→ Try it
After locating the line with "band center ε_3p − E_VBM of occupied S states: -1.68" in the data that follows, return it and every later line exactly, up to and including the line with "band center ε_3p − E_VBM of occupied Cl states: -2.41".

━━━━━━━━━━━━━━━━━━━━

DFT results

## cubic Rb₂LiEuBr₆ (rubidium lithium europium bromide) (Fm3̄m)
r²SCAN+rVV10 results
band center ε_4p − E_VBM of occupied Br states: -1.26 eV

## monoclinic HfRb₂Br₄Cl₂ (C2/m)
r²SCAN+rVV10 results
band center ε_3p − E_VBM of occupied Cl states: -1.97 eV

## PTeCl9 (Ima2)
r²SCAN+rVV10 results
band center ε_3p − E_VBM of occupied Cl states: -3.20 eV

## monoclinic Cd₂SnBr₆ (cadmium tin bromide) (C2/m)
r²SCAN+rVV10 results
band center ε_4p − E_VBM of occupied Br states: -2.58 eV

## tetragonal PbZnCl₄ (lead zinc chloride) (I4₁/amd)
r²SCAN+rVV10 results
band center ε_3p − E_VBM of occupied Cl states: -1.52 eV

## monoclinic RbSbBr₆ (C2/c)
r²SCAN+rVV10 results
band center ε_4p − E_VBM of occupied Br states: -1.42 eV

## monoclinic HfAgCsTe₂Se (P2₁/m)
r²SCAN+rVV10 results
band center ε_5s − E_VBM of occupied Te states: -11.42 eV
per-atom electron population of the occupied Te(5p) states: 4.7
band center ε_5p − E_VBM of occupied Te states: -2.73 eV
per-atom electron population of the occupied Se(4p) states: 4.7
band center ε_4p − E_VBM of occupied Se states: -3.50 eV

## triclinic NaCu₂UBr₈ (sodium copper uranium bromide) (P1̄)
r²SCAN+U results
band center ε_4p − E_VBM of occupied Br states: -2.28 eV

## tetragonal WK₂Br₂Cl₄ (I4/m)
r²SCAN+U+rVV10 results
band center ε_3p − E_VBM of occupied Cl states: -2.45 eV

## monoclinic KRbSiS₃ (C2/m)
r²SCAN+rVV10 results
band center ε_3p − E_VBM of occupied S states: -1.68 eV

## orthorhombic MgSn₂Te₃ (magnesium tin telluride) (Fddd)
r²SCAN+rVV10 results
band center ε_5p − E_VBM of occupied Te states: -2.88 eV

## KErTe2 (R-3m)
r²SCAN+rVV10 results
band center ε_5p − E_VBM of occupied Te states: -1.81 eV

## monoclinic Na₂HgIn₂Cl₆ (sodium mercury indium chloride) (C2/m)
r²SCAN+rVV10 results
band center ε_3p − E_VBM of occupied Cl states: -2.41 eV

## trigonal cesium nonachlorodibismuthate (P3̄m1)
r²SCAN+rVV10 results
band center ε_3p − E_VBM of occupied Cl states: -1.95 eV

## monoclinic K₂LiPuCl₆ (potassium lithium plutonium chloride) (P2₁/c)
r²SCAN+U results
band center ε_3p − E_VBM of occupied Cl states: -2.69 eV

## monoclinic Cs₂Ba₂US₆ (cesium barium uranium sulfide) (C2/m)
r²SCAN+rVV10 results
band center ε_5f − E_VBM of occupied U states: -0.92 eV
per-atom electron population of the occupied S(3p) states: 4.9
band center ε_3p − E_VBM of occupied S states: -1.26 eV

━━━━━━━━━━━━━━━━━━━━

→ Answer
band center ε_3p − E_VBM of occupied S states: -1.68 eV

## orthorhombic MgSn₂Te₃ (magnesium tin telluride) (Fddd)
r²SCAN+rVV10 results
band center ε_5p − E_VBM of occupied Te states: -2.88 eV

## KErTe2 (R-3m)
r²SCAN+rVV10 results
band center ε_5p − E_VBM of occupied Te states: -1.81 eV

## monoclinic Na₂HgIn₂Cl₆ (sodium mercury indium chloride) (C2/m)
r²SCAN+rVV10 results
band center ε_3p − E_VBM of occupied Cl states: -2.41 eV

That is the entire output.